> _What the exercise asks_
Scan the data below for lines holding the word "that", and copy each line found.

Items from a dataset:
Machine-learning estimates, not calculations

β-Ga2O3, substitutional Mo on the Ga site in the first coordination shell of Mg on the Ga sublattice; ML-HSE06; binding energy for Mg_Ga(-1) + Mo_Ga(+3) → Mg_Ga–Mo_Ga(+2): 1.25 eV
bixbyite In2O3, nearest-neighbor pair of a nitrogen interstitial and arsenic in place of one indium atom; ML-predicted HSE06; complex binding energy, As_In(+2) + N_i(+1) → As_In–N_i(+3): 0.03 eV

Surrogate-model predictions

estimated r²SCAN+rVV10 gives P4/mcc NbTe4(100) on I4/mcm Zr2Si(001) a W_sep of 2.93 J/m^2.
estimated r²SCAN+rVV10 gives CuAu(001) [P4/mmm] with a Cu₃Au(111) [Pm3̄m] overlayer a W_sep of 3.15 J/m^2.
Estimated by a model fitted to DFT

compound  system  method  remark  result
baddeleyite-type HfO2  Al_Hf-N_i pair  estimated HSE06  shallow levels aren't counted  thermodynamic -2/-4 level above the valence band 4 eV
quartz-type GeO2  H_i defect as a nearest neighbour of the Se-on-O substitution  ML-HSE06  shallow levels aren't counted  transition level above valence band (+2/+1) 0.73 eV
Machine-learning estimates, not calculations

Compound	Method	Remark	Work of separation [J/m²]
P6/mmm BaAg5(0001) on P6/mmm ThNi2(10-11)	surrogate r2SCAN+rVV10	-	2.08
Mg2Sn(110)/Sr2NBr(10-14) stack	surrogate r2SCAN+rVV10	-	0.71
Pd(100)/NbGe2(10-11) stack	surrogate r2SCAN+rVV10	-	3.87
Pnma TiSi(001) on Fm-3m Ag(100)	surrogate r2SCAN+rVV10	-	2.02
Pm-3m CsHgF3(110) on I-42m Cu2CdSnTe4(101)	surrogate r2SCAN+rVV10	-	0.9
ZrCoBi(110)/ScVO4(100) stack	surrogate r2SCAN+rVV10	-	1.53
TiO(20-1)/Ba2ZnO3(001) stack	surrogate r2SCAN+rVV10	this method failed a lab check: work of separation	1.29
Ru(0001) on SrO-ended SrTiO3(001) (cubic perovskite structure)	surrogate r2SCAN+rVV10	this method failed a lab check: a work of adhesion's change between two substrates	0.88
Ir(100)/LuMg(100) stack	surrogate r2SCAN+rVV10	-	5.37
YNi2(110)/In2O3(110) stack	surrogate r2SCAN+rVV10	this method failed a lab check: work of separation	3.24
Ge(111)/ScAl3C3(0001) stack	surrogate r2SCAN+rVV10	-	1.77
NbTe4(100)/Ti3AlC(100) stack	surrogate r2SCAN+rVV10	-	1.97
ZnTe(110)/HoNiSb(110) stack	surrogate r2SCAN+rVV10	-	1.52
Pd4S(100)/Pt(110) stack	surrogate r2SCAN+rVV10	-	3.57
Pnma CaTiO3(001) on I4/mmm Ba2PbO4(110)	surrogate r2SCAN+rVV10	-	1.24
R-3m LiCoO2(0001) on R-3c CaCO3(10-11)	surrogate r2SCAN+rVV10	-	1.02
ZrIr3(100)/Fe(110) stack	surrogate r2SCAN+rVV10	-	5.05
CrB(111)/SrHCl(001) stack	surrogate r2SCAN+rVV10	this method failed a lab check: work of separation	0.44
I-4 Ni3P(110) on P-6m2 NbN(10-12)	surrogate r2SCAN+rVV10	-	3.63
orthorhombic perovskite-type LaInO3(010)/Ir(001) interface	surrogate r2SCAN+rVV10	this method failed a lab check: a work of adhesion's change between two substrates	2.48
AcH2(111)/PdSi(011) stack	surrogate r2SCAN+rVV10	-	2
Rh(111)/ZrW2(110) stack	surrogate r2SCAN+rVV10	-	5.63
Pnma Ca2GeO4(010) on Pca21 ZrO2(210)	surrogate r2SCAN+rVV10	-	2.24
Ti2C(110)/hexagonal NbN(10-12) stack	surrogate r2SCAN+rVV10	-	4.45
CuZn(110) on Mo2B(101) (CuAl2 structure)	surrogate r2SCAN+rVV10	this method has passed no lab check, and failed one on pairs that react	3.5
RuAl(110)/Zr5Al3C(10-11) stack	surrogate r2SCAN+rVV10	-	3.76
BaSb2O6(10-12)/Ba4Sb2O(001) stack	surrogate r2SCAN+rVV10	-	1.64
V5Si3(110)/YNi2(111) stack	surrogate r2SCAN+rVV10	-	3.58
LiAlGe(110)/InOF(101) stack	surrogate r2SCAN+rVV10	-	2.03
Ag(100)/RbAgO(110) stack	surrogate r2SCAN+rVV10	this method failed a lab check: work of separation	0.58
R-3m NiBr2(0001) on I-42d AgGaTe2(101)	surrogate r2SCAN+rVV10	-	0.22
Pmmn RuB2(001) on P4/mbm Hf3Ge2(100)	surrogate r2SCAN+rVV10	-	4.12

Estimated by a model fitted to DFT

Task: estimate the estimated r2SCAN+rVV10 result for the YSi (010)/TeO₃ (0001) interface (remark: this method failed a lab check: work of separation).
Answer: work of separation 5.04 J m-2

Task: estimate the estimated r2SCAN+rVV10 result for the SrAg₅ (0001)/NdSe (100) interface.
Answer: work of separation 1.22 J m-2

Q: What does estimated r2SCAN+rVV10 give for a Bi (0001) coating on molybdenum disilicide-structured WSi₂ (001) (remark: this method has passed no lab check, and failed one on pairs that react)?
A: The work of separation is 1.03 J m-2.

Task: estimate the estimated r2SCAN+rVV10 result for Im-3m Cs(100) on C2/m Gd3BiO3(100) (remark: this method failed a lab check: work of separation).
Answer: work of separation 1.09 J m-2

Task: estimate the estimated r2SCAN+rVV10 result for a Sc (0001) coating on B-type pentoxide-structured Ta₂O₅ (111) (remark: this method failed a lab check: a work of adhesion's change between two substrates).
Answer: work of separation 2.61 J m-2

Task: estimate the estimated r2SCAN+rVV10 result for P21/m MoTe2(001) on Im-3m Ra(100).
Answer: work of separation 0.96 J m-2

Task: estimate the estimated r2SCAN+rVV10 result for the YGe (001)/ZnSe (111)B interface (remark: this method failed a lab check: work of separation).
Answer: work of separation 1.46 J m-2

Q: What does estimated r2SCAN+rVV10 give for the Ni (111)/Ag₂O (110) interface (remark: this method failed a lab check: work of separation)?
A: The work of separation is 2.52 J m-2.

Q: What does estimated r2SCAN+rVV10 give for the TiAl₃ (101)/AlN (112̄0) interface (remark: this method failed a lab check: work of separation)?
A: The work of separation is 2.55 J m-2.

Q: What does estimated r2SCAN+rVV10 give for Cmcm ZrGe2(001) on P-6m2 GaSe(0001) (remark: this method failed a lab check: work of separation)?
A: The work of separation is 0.44 J m-2.

Q: What does estimated r2SCAN+rVV10 give for the VN (100)/Zr₃Te (100) interface?
A: The work of separation is 2.25 J m-2.

Q: What does estimated r2SCAN+rVV10 give for the Ir (100)/KI (110) interface (remark: this method failed a lab check: work of separation)?
A: The work of separation is 0.78 J m-2.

Estimated by a model fitted to DFT

surrogate HSE06 run on corundum (Al2O3), 1NN complex of the Mn_i defect with one Be atom in place of a host Al atom finished: binding energy of the pair in charge state -1 = 0.55 eV
surrogate HSE06 run on monoclinic HfO2, substitutional N on the O sublattice diffusing with a O vacancy in charge state +1 finished: migration barrier = 2.36 eV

Machine-learning estimates, not calculations

With ML-predicted r2SCAN+rVV10, we obtain for tetragonal Zr₅Te₄(100) grown on cubic C(110) (remark: this method failed a lab check: work of separation) an ideal work of separation (W_sep) of 2.08 J/m^2.
Calculations on hexagonal La(0001) grown on orthorhombic CrB₄(001) with ML-predicted r2SCAN+rVV10 yield an ideal work of separation (W_sep) of 3.29 J/m^2.
Calculations on tetragonal BiOBr(001) grown on cubic ZnS(110) with ML-predicted r2SCAN+rVV10 yield an ideal work of separation (W_sep) of 0.19 J/m^2.
With ML-predicted r2SCAN+rVV10, we obtain for tetragonal TiAl₃(001) grown on cubic GaN(110) (remark: this method failed a lab check: work of separation) an ideal work of separation (W_sep) of 2.53 J/m^2.
Calculations on cubic LaZn(111) grown on tetragonal FePt(001) with ML-predicted r2SCAN+rVV10 yield an ideal work of separation (W_sep) of 3.34 J/m^2.
With ML-predicted r2SCAN+rVV10, we obtain for the Ti-terminated Ti₃SiC₂(0001)/Ga(010) interface (remark: this method has passed no lab check, and failed one on pairs that react) a separation work of 3.68 J/m^2.
Calculations on cubic DyH₂(111) grown on cubic InTe(110) with ML-predicted r2SCAN+rVV10 yield an ideal work of separation (W_sep) of 1.22 J/m^2.
Calculations on hexagonal AlTi₄N₃(0001) grown on cubic Co(110) with ML-predicted r2SCAN+rVV10 yield an ideal work of separation (W_sep) of 5.25 J/m^2.
With ML-predicted r2SCAN+rVV10, we obtain for cubic Fe(100) grown on tetragonal Pd₄S(100) an ideal work of separation (W_sep) of 3.3 J/m^2.
Calculations on the LaGaO₃(010)/Re(0001) interface with ML-predicted r2SCAN+rVV10 (remark: this method failed a lab check: a work of adhesion's change between two substrates) yield a separation work of 2.54 J/m^2.
With ML-predicted r2SCAN+rVV10, we obtain for cubic Ta(100) grown on orthorhombic PtO₂(100) (remark: this method failed a lab check: work of separation) an ideal work of separation (W_sep) of 5.34 J/m^2.
Calculations on the YTaO₄(010)/Al₃Sc(111) interface with ML-predicted r2SCAN+rVV10 (remark: this method failed a lab check: a work of adhesion's change between two substrates) yield a separation work of 0.97 J/m^2.
Calculations on cubic LaTe(100) grown on cubic Li₂AgSb(110) with ML-predicted r2SCAN+rVV10 (remark: this method failed a lab check: work of separation) yield an ideal work of separation (W_sep) of 0.83 J/m^2.
With ML-predicted r2SCAN+rVV10, we obtain for P6/mmm BaAg5(10-10) on Fm-3m K2PtCl6(111) (remark: this method failed a lab check: work of separation) an ideal work of separation (W_sep) of 1.43 J/m^2.
Calculations on the bixbyite-type In₂O₃(110)/Al(111) interface with ML-predicted r2SCAN+rVV10 (remark: this method failed a lab check: a work of adhesion's change between two substrates) yield a separation work of 1.97 J/m^2.
With ML-predicted r2SCAN+rVV10, we obtain for orthorhombic RuB₂(001) grown on monoclinic Ni₃Sn₄(001) an ideal work of separation (W_sep) of 3.24 J/m^2.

> _Response to this exercise_
CuZn(110) on Mo2B(101) (CuAl2 structure)	surrogate r2SCAN+rVV10	this method has passed no lab check, and failed one on pairs that react	3.5
Q: What does estimated r2SCAN+rVV10 give for a Bi (0001) coating on molybdenum disilicide-structured WSi₂ (001) (remark: this method has passed no lab check, and failed one on pairs that react)?
With ML-predicted r2SCAN+rVV10, we obtain for the Ti-terminated Ti₃SiC₂(0001)/Ga(010) interface (remark: this method has passed no lab check, and failed one on pairs that react) a separation work of 3.68 J/m^2.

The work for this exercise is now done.